** WHAT YOU NEED TO DO **
Return the following from the records below: each line, word for word, starting with the line that contains "Nb 1.245 9.38 15.27" and going on through the line that contains "O -0.025 9.32 21.776", with nothing outside that range.
════════════════
Relaxed structures: P63/mmc Hf(10-11) on Pnna BiNbO4(010)

3 cells of Hf(10-11) on 2 of BiNbO4(010), with [01-1-1] along [101]; the film is strained by +4.3% and −0.8% in the plane and −1.3% along its normal. The learned potential PET-MAD placed the film on the substrate, for up to three pairs of terminations. DFT then relaxed up to 6 Å on each side of the interface, with the rest of the substrate held and the rest of the film rigid, and the same atoms of each slab alone.

The interface (Bi16Hf30Nb16O64), relaxed in r2SCAN+rVV10:
126
Lattice="4.9798 5.6805 0 -4.9798 5.6805 0 0 0 48" pbc="T T F"
Bi -1.4 4.158 7.043
Bi 3.579 4.158 7.043
O -0.612 2.336 7.619
O -0.612 8.016 7.619
O 0.292 5.044 7.763
O 0.292 10.724 7.763
O -2.394 3.715 8.839
O 2.586 3.715 8.839
O -2.515 6.378 8.822
O 2.464 6.378 8.822
Nb -1.273 1.892 9.388
Nb -1.273 7.573 9.388
Nb -3.865 4.854 9.502
Nb 1.115 4.855 9.502
O 0.068 3.488 10.143
O 0.068 9.169 10.143
O -0.015 0.695 10.171
O -0.015 6.376 10.171
O -2.091 8.04 11.158
O 2.889 8.04 11.158
O -2.944 5.189 11.259
O 2.036 5.189 11.259
Bi -1.369 4.26 12.352
Bi 3.611 4.26 12.352
Bi -3.611 7.101 12.352
Bi 1.369 7.101 12.352
O 2.073 3.309 13.506
O -2.073 6.15 13.506
O 2.907 6.15 13.506
O 2.073 8.99 13.506
O 0.025 2.041 14.601
O -0.025 4.881 14.601
O 0.025 7.722 14.601
O -0.025 10.562 14.601
Nb 1.245 3.699 15.27
Nb -1.245 6.54 15.27
Nb 3.735 6.54 15.27
Nb 1.245 9.38 15.27
O -2.465 4.881 15.94
O 2.515 4.881 15.94
O -2.515 7.722 15.94
O 2.465 7.722 15.94
O 0.417 3.31 17.035
O -0.417 6.15 17.035
O 4.563 6.15 17.035
O 0.417 8.99 17.035
Bi 1.121 1.42 18.189
Bi -1.121 4.26 18.189
Bi 1.121 7.101 18.189
Bi -1.121 9.941 18.189
O -0.417 2.371 19.343
O -4.563 5.211 19.343
O 0.417 5.211 19.343
O -0.417 8.052 19.343
O -2.465 3.639 20.437
O 2.515 3.639 20.437
O -2.515 6.48 20.437
O 2.465 6.48 20.437
Nb -1.245 1.981 21.107
Nb -3.735 4.821 21.107
Nb 1.245 4.821 21.107
Nb -1.245 7.662 21.107
O 0.025 0.799 21.776
O -0.025 3.639 21.776
O 0.025 6.48 21.776
O -0.025 9.32 21.776
O -2.073 2.371 22.871
O -2.907 5.211 22.871
O 2.073 5.211 22.871
O -2.073 8.052 22.871
Bi -1.369 4.26 24.025
Bi 3.611 4.26 24.025
Bi -3.611 7.101 24.025
Bi 1.369 7.101 24.025
O -2.023 6.183 25.103
O 3.059 6.253 25.092
O -2.913 3.336 25.218
O 2.09 3.303 25.153
O 0.026 4.988 26.17
O 0.018 2.127 26.294
O -0.002 7.842 26.415
O 0.104 10.6 26.425
Nb 1.078 3.612 26.872
Nb -1.308 6.59 26.853
Nb 3.638 6.35 26.97
Nb 1.354 9.35 27.071
O 2.556 4.874 27.373
O -2.315 4.878 27.565
O 2.507 7.672 27.598
O -2.537 7.691 27.667
O 0.57 3.756 28.775
Bi 0.538 6.111 29.122
O 0.658 9.236 29.105
Bi 0.717 0.924 29.192
O 3.556 5.579 29.75
O -1.193 7.415 30.52
Hf -1.014 9.429 30.477
Hf -2.948 3.784 30.693
Hf 0.253 3.541 30.825
Hf 3.379 6.701 31.386
Hf -2.856 6.845 31.641
Hf 0.224 6.518 31.849
Hf 0.287 10.366 33.16
Hf 2.074 4.66 33.306
Hf -1.523 4.731 33.389
Hf 0.22 2.101 33.909
Hf 1.955 7.828 33.892
Hf -1.377 7.787 34.088
Hf -3.06 5.987 35.779
Hf 0.26 5.987 35.779
Hf 3.579 5.987 35.779
Hf -1.397 3.396 36.233
Hf 1.923 3.396 36.233
Hf 0.263 9.076 36.233
Hf 0.261 1.584 38.155
Hf -1.399 7.264 38.155
Hf 1.92 7.264 38.155
Hf -3.048 4.693 38.677
Hf 0.272 4.693 38.677
Hf 3.592 4.693 38.677
Hf -1.393 2.759 40.461
Hf 1.927 2.759 40.461
Hf 0.267 8.439 40.461
Hf -4.71 5.909 40.894
Hf -1.39 5.909 40.894
Hf 1.93 5.909 40.894

The strained slab of P63/mmc Hf(10-11) alone (Hf30), relaxed in r2SCAN+rVV10:
30
Lattice="4.9798 5.6805 0 -4.9798 5.6805 0 0 0 23.04" pbc="T T F"
Hf 0.266 3.279 6.625
Hf -1.393 8.96 6.625
Hf 1.927 8.959 6.625
Hf -3.053 6.444 7.065
Hf 0.266 6.444 7.065
Hf 3.586 6.443 7.064
Hf -1.394 4.541 8.895
Hf 1.925 4.54 8.894
Hf 0.267 10.221 8.895
Hf 0.266 1.984 9.371
Hf -1.393 7.665 9.372
Hf 1.927 7.665 9.371
Hf -3.054 5.902 11.294
Hf 0.266 5.902 11.294
Hf 3.586 5.902 11.294
Hf -1.391 3.311 11.747
Hf 1.929 3.311 11.747
Hf 0.269 8.992 11.747
Hf 0.267 1.5 13.669
Hf -1.393 7.18 13.669
Hf 1.927 7.18 13.669
Hf -3.041 4.609 14.191
Hf 0.279 4.609 14.191
Hf 3.599 4.609 14.191
Hf -1.387 2.674 15.975
Hf 1.933 2.674 15.975
Hf 0.273 8.355 15.975
Hf -4.703 5.825 16.408
Hf -1.383 5.825 16.408
Hf 1.936 5.824 16.408
Relaxed surfaces of BaSn7S8 (Cm)

Miller indices refer to the conventional cell with roughly a = 8.9 Å, b = 8.0 Å, c = 11.5 Å, beta = 88.4°. A slab's termination, or an adsorbate's site, needn't be the most stable one. Unless it was free, the lattice is the bulk crystal's, which may come from another functional.

A (001) slab (1 Ba, 8 S and 7 Sn atoms), relaxed in r2SCAN+rVV10 with the first 8 atoms held:
16
Lattice="6.0188 0 0 0.6682 5.9816 0 0 0 24.5811" pbc="T T F"
S 4.617 1.487 10.415
S 1.991 4.424 10.415
Sn 4.605 4.12 10.763
Sn 1.157 1.035 10.994
Sn 3.518 0.412 13.396
Sn 0.8 3.451 13.396
S 0.098 0.088 13.509
S 3.422 3.061 13.698
Sn 4.194 1.113 7.873
Sn 1.572 4.045 7.873
S 4.974 4.45 8.233
S 1.617 1.446 8.31
S 3.253 0.035 16.046
S 0.396 3.229 16.046
Sn 3.823 3.42 16.214
Ba 0.244 0.218 16.53

A (010) slab (3 Ba, 24 S and 21 Sn atoms), relaxed in r2SCAN+rVV10 with the first 24 atoms held:
48
Lattice="8.9719 0 0 -0.2646 11.4717 0 0 0 27.7742" pbc="T T F"
S 6.702 9.667 11.734
Sn 3.672 1.618 11.826
S 4.168 4.133 11.844
Sn 7.118 7.114 11.849
Sn 8.158 1.618 11.936
S 8.654 4.133 11.917
Sn 2.633 7.114 11.913
S 2.216 9.667 12.027
S 6.478 1.827 13.887
S 1.968 1.885 13.887
Sn 1.429 4.481 13.887
Sn 5.774 4.712 13.887
S 4.353 7.227 13.887
S -0.159 7.416 13.887
Sn 0.425 9.972 13.887
Ba 4.629 10.399 13.887
S 2.216 9.667 15.747
Sn 8.158 1.618 15.838
Sn 3.672 1.618 15.949
S 4.168 4.133 15.93
S 8.654 4.133 15.857
Sn 2.633 7.114 15.861
Sn 7.118 7.114 15.926
S 6.702 9.667 16.04
S 6.549 9.783 7.913
S 4.112 4.109 8.105
Sn 4.27 1.585 8.205
Sn 6.645 7.268 8.186
S 2.104 1.745 9.823
S 8.658 7.284 9.811
Sn 4.909 9.952 9.845
Ba -0.005 10.346 9.768
S 6.339 1.834 9.866
Sn 2.066 4.45 9.922
Sn 5.987 4.404 9.855
S 4.448 7.413 9.866
S 6.339 1.834 17.909
Sn 2.066 4.45 17.852
Sn 5.987 4.404 17.919
S 4.448 7.413 17.908
Sn 4.909 9.952 17.93
S 2.104 1.745 17.951
S 8.658 7.284 17.964
Ba -0.005 10.346 18.006
Sn 4.27 1.585 19.57
Sn 6.645 7.268 19.589
S 4.112 4.109 19.669
S 6.549 9.783 19.862

A (001) slab (1 Ba, 8 S and 7 Sn atoms), relaxed in r2SCAN+rVV10 with the first 8 atoms held:
16
Lattice="6.0188 0 0 0.6682 5.9816 0 0 0 24.87" pbc="T T F"
S 3.284 0.049 10.453
S 0.413 3.258 10.453
Sn 3.857 3.45 10.759
Ba 0.304 0.272 11.185
Sn 4.038 0.994 13.876
Sn 1.436 3.903 13.876
S 1.485 1.328 14.085
S 4.81 4.303 14.143
Sn 3.596 0.443 7.88
Sn 0.839 3.525 7.88
S 0.158 0.142 8.088
S 3.47 3.104 8.264
S 4.467 1.321 16.431
S 1.809 4.293 16.431
Sn 1.062 0.95 16.689
Sn 4.467 3.996 16.694

A (110) slab (2 Ba, 16 S and 14 Sn atoms), relaxed in r2SCAN+rVV10 with the first 8 atoms held:
32
Lattice="6.0188 0 0 -0.1972 11.473 0 0 0 27.2616" pbc="T T F"
S 3.893 7.279 12.952
S 0.884 9.527 13.184
Sn 1.271 6.971 13.337
Sn 4.328 9.829 13.381
Sn 2.104 1.466 13.881
Sn 5.076 4.328 13.966
S 5.479 1.726 14.285
S 2.462 3.975 14.264
Sn 2.072 1.589 8.151
S 5.424 1.648 8.313
S 2.382 4.101 8.353
Sn 5.01 4.247 8.591
S 4.229 9.333 9.742
Ba 1.213 9.835 10.109
Sn 4.312 6.967 10.395
S 0.903 6.821 10.615
S 2.44 1.307 10.722
Sn 5.016 1.075 10.845
Sn 1.992 4.364 10.945
S 5.372 3.658 11.184
S 4.23 9.377 16.027
Ba 1.218 10.056 16.322
Sn 4.398 6.728 16.357
S 0.975 6.951 16.443
S 2.549 1.439 16.641
Sn 5.118 1.41 16.838
Sn 2.068 4.089 16.912
S 5.529 3.866 17.062
S 3.901 7.147 18.879
Sn 4.322 9.663 18.889
Sn 1.224 6.903 19.045
S 0.767 9.408 19.302

A (11-1) slab (2 Ba, 16 S and 14 Sn atoms), relaxed in r2SCAN+rVV10 with the first 12 atoms held:
32
Lattice="6.0188 0 0 -0.8654 13.02 0 0 0 25.988" pbc="T T F"
Sn 0.571 12.599 11.325
S 3.087 8.578 11.581
S 3.945 12.645 11.804
Ba 0.106 9.117 12.123
Sn 4.408 2.083 12.714
S 1.793 1.633 12.818
S 3.225 5.17 13.17
Sn 0.603 4.719 13.37
Sn 3.841 11.146 14.032
S 0.216 7.06 14.408
S 1.288 11.173 14.426
Sn 3.66 7.238 14.722
Sn 0.141 7.926 8.048
S 2.834 8.033 8.067
Sn 4.297 0.483 9.172
S 1.728 0.985 9.238
S -0.287 10.211 9.207
Sn 3.193 10.114 9.459
Sn 3.329 6.42 10.146
S -0.095 6.541 10.214
S 4.698 2.846 10.279
Sn 1.253 3.313 10.531
S 5.113 0.205 15.475
Sn 3.753 3.65 15.48
Sn 1.731 0.592 15.566
S 0.333 3.718 15.72
Sn 1.109 9.883 16.704
S 3.507 5.785 16.937
S 4.553 9.79 16.895
Ba 0.469 6.335 17.294
S 1.464 12.055 17.901
Sn 4.086 12.111 17.884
════════════════
** ANSWER TO THIS EXERCISE **
Nb 1.245 9.38 15.27
O -2.465 4.881 15.94
O 2.515 4.881 15.94
O -2.515 7.722 15.94
O 2.465 7.722 15.94
O 0.417 3.31 17.035
O -0.417 6.15 17.035
O 4.563 6.15 17.035
O 0.417 8.99 17.035
Bi 1.121 1.42 18.189
Bi -1.121 4.26 18.189
Bi 1.121 7.101 18.189
Bi -1.121 9.941 18.189
O -0.417 2.371 19.343
O -4.563 5.211 19.343
O 0.417 5.211 19.343
O -0.417 8.052 19.343
O -2.465 3.639 20.437
O 2.515 3.639 20.437
O -2.515 6.48 20.437
O 2.465 6.48 20.437
Nb -1.245 1.981 21.107
Nb -3.735 4.821 21.107
Nb 1.245 4.821 21.107
Nb -1.245 7.662 21.107
O 0.025 0.799 21.776
O -0.025 3.639 21.776
O 0.025 6.48 21.776
O -0.025 9.32 21.776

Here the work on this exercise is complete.